Assignment | For each line of the listing below that contains the string "change", copy the line.

Supplied material |
Computed values

Crystal & Symmetry & System & Theory & Result \\
\hline
K2SnTe3 & Cmce & -1.5% biaxial strain in the (010) plane & DFT-PBE & longest center-to-vertex distance in the Sn coordination polyhedron 2.863 Å; (010) out-of-plane strain 0.902 % \\
monoclinic ordered Sn₀.₂₅Si₀.₂₅Ge₀.₅ & Pm, No. 6 & -2% uniaxial strain along [001] & DFT-PBEsol & longest center-to-vertex distance in the Sn coordination polyhedron 2.652 Å; strain averaged over the two transverse directions 0.459 % \\
orthorhombic HfSnS₄ & Imma, No. 74 & -1.5% biaxial strain in the (010) plane & DFT-PBE & longest center-to-vertex distance in the Sn coordination polyhedron 2.637 Å; (010) out-of-plane strain 0.821 % \\
orthorhombic ordered Sn₀.₅Ge₀.₅O₂ & Cmmm, No. 65 & -0.8% uniaxial strain along [100] & DFT-PBE & longest center-to-vertex distance in the Sn coordination polyhedron 2.104 Å; strain averaged over the two transverse directions 0.138 % \\
monoclinic SnPtS₄ & C2/m, No. 12 & -1.5% uniaxial strain along [001] & PBE+D3(BJ) & longest center-to-vertex distance in the Sn coordination polyhedron 2.581 Å; strain averaged over the two transverse directions 0.559 % \\
SnGeSi2O8 & Pm & -0.75% biaxial strain in the (100) plane & DFT (r2SCAN) & longest center-to-vertex distance in the Sn coordination polyhedron 2.072 Å; (100) out-of-plane strain 0.766 % \\
SnSiO4 & P2 & -0.75% uniaxial strain along [010] & DFT-PBEsol & longest center-to-vertex distance in the Sn coordination polyhedron 1.953 Å; strain averaged over the two transverse directions 0.104 % \\
orthorhombic Sn₂SiGeO₈ & Pmmm, No. 47 & +0.5% uniaxial strain along [100] & DFT (r2SCAN) & longest center-to-vertex distance in the Sn coordination polyhedron 2.058 Å; strain averaged over the two transverse directions -0.171 % \\
SnPbSSe & Pm & -1.5% uniaxial strain along [010] & rev-vdW-DF2 & longest center-to-vertex distance in the Sn coordination polyhedron 2.799 Å \\
monoclinic Ag₅CuSn₂ & Pm, No. 6 & -0.5% uniaxial strain along [100] & DFT-PBEsol & longest center-to-vertex distance in the Sn coordination polyhedron 3.028 Å; strain averaged over the two transverse directions 0.195 % \\
orthorhombic PtPdSn₈ & C222, No. 21 & -1% uniaxial strain along [100] & DFT-PBEsol & longest center-to-vertex distance in the Sn coordination polyhedron 2.790 Å; strain averaged over the two transverse directions 0.298 % \\
monoclinic SnGe₅Se₂Te₄ & Cm, No. 8 & -2% uniaxial strain along [001] & DFT-PBE & longest center-to-vertex distance in the Sn coordination polyhedron 3.351 Å; strain averaged over the two transverse directions 0.044 % \\
epsilon-Cu3Sn & Pmmn & -1% uniaxial strain along [001] & DFT-PBEsol & longest center-to-vertex distance in the Sn coordination polyhedron 2.739 Å; strain averaged over the two transverse directions 0.343 % \\
Pb2Sn4S3Se3 & P2/m & -1.6% biaxial strain in the (001) plane & DFT-PBEsol & longest center-to-vertex distance in the Sn coordination polyhedron 2.922 Å; (001) out-of-plane strain 1.730 % \\
monoclinic In₆Sn & C2/m, No. 12 & +0.75% biaxial strain in the (001) plane & DFT-PBEsol & longest center-to-vertex distance in the Sn coordination polyhedron 3.434 Å; (001) out-of-plane strain -0.535 % \\
Sn2S3Se & Imm2 & - & DFT (r2SCAN) & longest center-to-vertex distance in the Sn coordination polyhedron 2.700 Å \\
PdAuSn8 & C222 & +1.5% biaxial strain in the (001) plane & DFT-PBEsol & longest center-to-vertex distance in the Sn coordination polyhedron 3.086 Å; (001) out-of-plane strain -1.528 % \\
Sn2SiS4 & P21/c & +4.5% uniaxial strain along [010] & rev-vdW-DF2 & longest center-to-vertex distance in the Sn coordination polyhedron 2.833 Å; strain averaged over the two transverse directions -1.144 % \\
Au9HgSn2 & C2 & +2% biaxial strain in the (001) plane & DFT (r2SCAN) & longest center-to-vertex distance in the Sn coordination polyhedron 3.314 Å; (001) out-of-plane strain -2.488 % \\
orthorhombic ordered Sn₀.₁₂₅Si₀.₃₇₅Ge₀.₅ & Pmm2, No. 25 & -4.5% biaxial strain in the (001) plane & DFT (r2SCAN) & longest center-to-vertex distance in the Sn coordination polyhedron 2.566 Å; (001) out-of-plane strain 3.353 % \\
monoclinic SnWO₅ & Pm, No. 6 & -2.4% uniaxial strain along [100] & DFT-PBEsol & longest center-to-vertex distance in the Sn coordination polyhedron 2.141 Å; strain averaged over the two transverse directions 0.348 % \\
monoclinic Ag₃Cu₉Sn₄ & Pm, No. 6 & +1.5% uniaxial strain along [001] & DFT-PBE & longest center-to-vertex distance in the Sn coordination polyhedron 3.113 Å; strain averaged over the two transverse directions -0.495 % \\
monoclinic MgSn₂GeO₄ & Cm, No. 8 & at 2 GPa & rev-vdW-DF2 & longest center-to-vertex distance in the Sn coordination polyhedron 2.353 Å; volumetric change -5.035 % \\
monoclinic Sn₃Ge₈Si₃ & Cm, No. 8 & +2.25% uniaxial strain along [001] & DFT-PBE & longest center-to-vertex distance in the Sn coordination polyhedron 2.820 Å; strain averaged over the two transverse directions -0.584 % \\
orthorhombic Ag₁₁CuSn₄ & Pmm2, No. 25 & +1.2% biaxial strain in the (001) plane & DFT-PBE & longest center-to-vertex distance in the Sn coordination polyhedron 3.094 Å; (001) out-of-plane strain -1.394 % \\
monoclinic ordered Sn₀.₂Si₀.₃Ge₀.₅ & C2, No. 5 & -2% uniaxial strain along [100] & DFT-PBEsol & longest center-to-vertex distance in the Sn coordination polyhedron 2.633 Å; strain averaged over the two transverse directions 0.514 % \\
monoclinic TiSnS₂Se₂ & P2/m, No. 10 & -3% biaxial strain in the (100) plane & PBE+D3(BJ) & longest center-to-vertex distance in the Sn coordination polyhedron 2.693 Å; (100) out-of-plane strain 3.603 % \\
monoclinic SnGeSiN₄ & Pm, No. 6 & +1.5% biaxial strain in the (100) plane & DFT-PBE & longest center-to-vertex distance in the Sn coordination polyhedron 2.116 Å; (100) out-of-plane strain -1.353 % \\
Sn2Si3 & Cm & +1% biaxial strain in the (001) plane & DFT-PBEsol & longest center-to-vertex distance in the Sn coordination polyhedron 2.821 Å; (001) out-of-plane strain -0.800 % \\
Pb2TiSnO6 & Pmm2 & at 8 GPa & DFT-PBEsol & longest center-to-vertex distance in the Sn coordination polyhedron 2.054 Å; volumetric change -5.439 % \\
Sr2HfSnO6 & C2/m & at 1.5 GPa & DFT-PBE & longest center-to-vertex distance in the Sn coordination polyhedron 2.084 Å; volumetric change -0.977 % \\
orthorhombic Ag₃Cu₃Sn₂ & Pmm2, No. 25 & -1.5% biaxial strain in the (100) plane & DFT-PBEsol & longest center-to-vertex distance in the Sn coordination polyhedron 2.943 Å; (100) out-of-plane strain 1.760 % \\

Task answer |
monoclinic MgSn₂GeO₄ & Cm, No. 8 & at 2 GPa & rev-vdW-DF2 & longest center-to-vertex distance in the Sn coordination polyhedron 2.353 Å; volumetric change -5.035 % \\
Pb2TiSnO6 & Pmm2 & at 8 GPa & DFT-PBEsol & longest center-to-vertex distance in the Sn coordination polyhedron 2.054 Å; volumetric change -5.439 % \\
Sr2HfSnO6 & C2/m & at 1.5 GPa & DFT-PBE & longest center-to-vertex distance in the Sn coordination polyhedron 2.084 Å; volumetric change -0.977 % \\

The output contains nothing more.